**EXERCISE DETAILS**
An exact copy of the data below is required; return it in full.

╭──

First-principles data

DD-RSH-CAM run on ordered Hf0.5Zr0.5O2 [Cmmm, orthorhombic], point defect Ga_Zr (remark: this charge state isn't settled) finished: dNN(Ga–O) at q = +3 = 1.79 Å, Ga off-site displacement, q = +3 = 1.34 Å, dNN(Ga–O) at q = -1 = 2.04 Å, Ga off-site displacement, q = -1 = 0.01 Å, dNN(Ga–O) at q = -3 = 2.30 Å, Ga off-site displacement, q = -3 = 0.00 Å
r²SCAN run on Pb2ZrTiO6 [R3m], Ga on Pb's site, on the 3a site with 9 O neighbours at a mean 2.77 Å finished: dNN(Ga–O) at q = +1 = 1.88 Å, Ga off-site displacement, q = +1 = 1.36 Å, dNN(Ga–O) at q = -1 = 2.18 Å, Ga off-site displacement, q = -1 = 0.28 Å
DD-RSH-CAM run on ferroelectric LiTaO3 [R3c], Ga on Li's site finished: dNN(Ga–O) at q = +2 = 1.94 Å, Ga off-site displacement, q = +2 = 0.14 Å, dNN(Ga–O) at q = 0 = 2.25 Å, Ga off-site displacement, q = 0 = 0.41 Å
HSE run on tetragonal zirconia, point defect Ga_Zr finished: dNN(Ga–O) at q = +1 = 1.86 Å, Ga off-site displacement, q = +1 = 0.45 Å, dNN(Ga–O) at q = -1 = 1.90 Å, Ga off-site displacement, q = -1 = 0.00 Å, dNN(Ga–O) at q = -3 = 2.38 Å, Ga off-site displacement, q = -3 = 0.00 Å
DD-RSH-CAM run on cubic Y2O3 [Ia-3], Ga on Y's site, on the 8a site with 6 O neighbours at a mean 2.28 Å (remark: this charge state isn't settled) finished: dNN(Ga–O) at q = +4 = 1.83 Å, Ga off-site displacement, q = +4 = 0.80 Å, dNN(Ga–O) at q = +3 = 1.86 Å, Ga off-site displacement, q = +3 = 0.53 Å, dNN(Ga–O) at q = +2 = 1.86 Å, Ga off-site displacement, q = +2 = 0.45 Å
r²SCAN run on cubic SrTiO3 [Pm-3m], Ga on Sr's site finished: dNN(Ga–O) at q = +1 = 1.96 Å, Ga off-site displacement, q = +1 = 1.07 Å
DD-RSH-CAM run on magnesium aluminate spinel [Fd-3m, cubic], point defect Ga_Al (remark: this charge state isn't settled) finished: dNN(Ga–O) at q = +2 = 1.86 Å, Ga off-site displacement, q = +2 = 0.24 Å, dNN(Ga–O) at q = +1 = 1.85 Å, Ga off-site displacement, q = +1 = 0.22 Å, dNN(Ga–O) at q = 0 = 1.96 Å, Ga off-site displacement, q = 0 = 0.00 Å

╰──

**ANSWER BOX**
First-principles data

DD-RSH-CAM run on ordered Hf0.5Zr0.5O2 [Cmmm, orthorhombic], point defect Ga_Zr (remark: this charge state isn't settled) finished: dNN(Ga–O) at q = +3 = 1.79 Å, Ga off-site displacement, q = +3 = 1.34 Å, dNN(Ga–O) at q = -1 = 2.04 Å, Ga off-site displacement, q = -1 = 0.01 Å, dNN(Ga–O) at q = -3 = 2.30 Å, Ga off-site displacement, q = -3 = 0.00 Å
r²SCAN run on Pb2ZrTiO6 [R3m], Ga on Pb's site, on the 3a site with 9 O neighbours at a mean 2.77 Å finished: dNN(Ga–O) at q = +1 = 1.88 Å, Ga off-site displacement, q = +1 = 1.36 Å, dNN(Ga–O) at q = -1 = 2.18 Å, Ga off-site displacement, q = -1 = 0.28 Å
DD-RSH-CAM run on ferroelectric LiTaO3 [R3c], Ga on Li's site finished: dNN(Ga–O) at q = +2 = 1.94 Å, Ga off-site displacement, q = +2 = 0.14 Å, dNN(Ga–O) at q = 0 = 2.25 Å, Ga off-site displacement, q = 0 = 0.41 Å
HSE run on tetragonal zirconia, point defect Ga_Zr finished: dNN(Ga–O) at q = +1 = 1.86 Å, Ga off-site displacement, q = +1 = 0.45 Å, dNN(Ga–O) at q = -1 = 1.90 Å, Ga off-site displacement, q = -1 = 0.00 Å, dNN(Ga–O) at q = -3 = 2.38 Å, Ga off-site displacement, q = -3 = 0.00 Å
DD-RSH-CAM run on cubic Y2O3 [Ia-3], Ga on Y's site, on the 8a site with 6 O neighbours at a mean 2.28 Å (remark: this charge state isn't settled) finished: dNN(Ga–O) at q = +4 = 1.83 Å, Ga off-site displacement, q = +4 = 0.80 Å, dNN(Ga–O) at q = +3 = 1.86 Å, Ga off-site displacement, q = +3 = 0.53 Å, dNN(Ga–O) at q = +2 = 1.86 Å, Ga off-site displacement, q = +2 = 0.45 Å
r²SCAN run on cubic SrTiO3 [Pm-3m], Ga on Sr's site finished: dNN(Ga–O) at q = +1 = 1.96 Å, Ga off-site displacement, q = +1 = 1.07 Å
DD-RSH-CAM run on magnesium aluminate spinel [Fd-3m, cubic], point defect Ga_Al (remark: this charge state isn't settled) finished: dNN(Ga–O) at q = +2 = 1.86 Å, Ga off-site displacement, q = +2 = 0.24 Å, dNN(Ga–O) at q = +1 = 1.85 Å, Ga off-site displacement, q = +1 = 0.22 Å, dNN(Ga–O) at q = 0 = 1.96 Å, Ga off-site displacement, q = 0 = 0.00 Å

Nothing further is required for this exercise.